> [Task directions]: Search the records for the word "Cmcm" and report each line that has it.

> [Records shown]:
Estimated by a model fitted to DFT

| compound | method | remark | work of separation [J/m²] |
|---|---|---|---|
| VNi$_{3}$(101)/InAs(110) junction | estimated r²SCAN+rVV10 | this method failed a lab check: work of separation | 3.13 |
| BaNb$_{7}$O$_{9}$(001)/MgMoN$_{2}$(10$\bar{1}$2) junction | estimated r²SCAN+rVV10 | this method failed a lab check: work of separation | 1.54 |
| ZrW$_{2}$(110)/Cu$_{3}$TaSe$_{4}$(110) junction | estimated r²SCAN+rVV10 | this method failed a lab check: work of separation | 2.74 |
| MnTiO$_{3}$(0001)/GdAlO$_{3}$(110) junction | estimated r²SCAN+rVV10 | - | 2.02 |
| Na$_{2}$HgO$_{2}$(001)/MnF$_{2}$(110) junction | estimated r²SCAN+rVV10 | - | 0.6 |
| AlB$_{2}$(0001)/InF$_{3}$(10$\bar{1}$4) junction | estimated r²SCAN+rVV10 | this method failed a lab check: work of separation | 1.85 |
| ErNiSb(110)/BaBiO$_{3}$(010) junction | estimated r²SCAN+rVV10 | - | 2.9 |
| δ-NbN(100)/Os(0001) junction | estimated r²SCAN+rVV10 | - | 3.75 |
| 1T'-MoTe$_{2}$(001)/Cu$_{2}$GeTe$_{3}$(101) junction | estimated r²SCAN+rVV10 | - | 0.47 |
| TiSi$_{2}$(021) [Cmcm]/trigonal La$_{2}$O$_{3}$(01$\bar{1}$1) junction | estimated r²SCAN+rVV10 | this method failed a lab check: work of separation | 1.33 |
| Ir(001)/B-terminated W$_{2}$B(001) interface | estimated r²SCAN+rVV10 | this method has passed no lab check, and failed one on pairs that react | 5.27 |
| CoAl(111)/NbAs(101) junction | estimated r²SCAN+rVV10 | - | 3.69 |
| CuTe(001)/YSb(100) junction | estimated r²SCAN+rVV10 | - | 0.38 |
| Gd$_{2}$BiO$_{2}$(101)/Ti$_{2}$AlN(0001) junction | estimated r²SCAN+rVV10 | - | 2.77 |
| Pt(001)/Ta$_{2}$B(101) interface | estimated r²SCAN+rVV10 | this method has passed no lab check, and failed one on pairs that react | 5.97 |
| Nb(110)/LaPO$_{4}$(010) interface | estimated r²SCAN+rVV10 | this method failed a lab check: a work of adhesion's change between two substrates | 0.93 |
| K$_{2}$S$_{3}$(110)/CaH$_{2}$(011) junction | estimated r²SCAN+rVV10 | - | 0.52 |
| I4/mcm Hf2Ge(101) on I4/mmm Ba2ZnN2(110) | estimated r²SCAN+rVV10 | this method failed a lab check: work of separation | 1.97 |
| Cmcm ScGe(010) on F-43m ZnSe(110) | estimated r²SCAN+rVV10 | this method failed a lab check: work of separation | 1.09 |
| TaB(010)/Zn$_{3}$Mo$_{2}$O$_{9}$(10$\bar{2}$) junction | estimated r²SCAN+rVV10 | this method failed a lab check: work of separation | 2.7 |
| AgMg(110)/TiB(101) interface | estimated r²SCAN+rVV10 | this method has passed no lab check, and failed one on pairs that react | 2.68 |
| Zn(0001)/Y$_{2}$O$_{3}$(110) interface | estimated r²SCAN+rVV10 | this method failed a lab check: a work of adhesion's change between two substrates | 1.12 |
| Ibam SiSe2(010) on I41/amd HfSiO4(110) | estimated r²SCAN+rVV10 | - | 0.24 |
| Ti$_{2}$GaC(0001)/Ru$_{5}$Si$_{3}$(010) junction | estimated r²SCAN+rVV10 | - | 5.2 |
| GaP(110)/BaAu$_{2}$O$_{4}$(112) junction | estimated r²SCAN+rVV10 | - | 2.4 |
| Si$_{3}$Ge(112) [diamond structure (110)]/ZrCoBi(110) junction | estimated r²SCAN+rVV10 | - | 2.36 |
| TmAu(110)/Co$_{2}$Si(101) junction | estimated r²SCAN+rVV10 | - | 3.38 |
| NiSb$_{2}$(101)/InBr(010) junction | estimated r²SCAN+rVV10 | this method failed a lab check: work of separation | 0.5 |
| InAs(110)/Mg$_{3}$P$_{2}$(110) junction | estimated r²SCAN+rVV10 | - | 1.49 |
| Nb(100)/NbAs$_{2}$(20$\bar{1}$) junction | estimated r²SCAN+rVV10 | - | 4.05 |
| WO$_{3}$(001)/RbCl(100) junction | estimated r²SCAN+rVV10 | - | 0.16 |
| Sc$_{2}$C(01$\bar{1}$1)/Ag(111) junction | estimated r²SCAN+rVV10 | - | 1.91 |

> [Written reply]:
| TiSi$_{2}$(021) [Cmcm]/trigonal La$_{2}$O$_{3}$(01$\bar{1}$1) junction | estimated r²SCAN+rVV10 | this method failed a lab check: work of separation | 1.33 |
| Cmcm ScGe(010) on F-43m ZnSe(110) | estimated r²SCAN+rVV10 | this method failed a lab check: work of separation | 1.09 |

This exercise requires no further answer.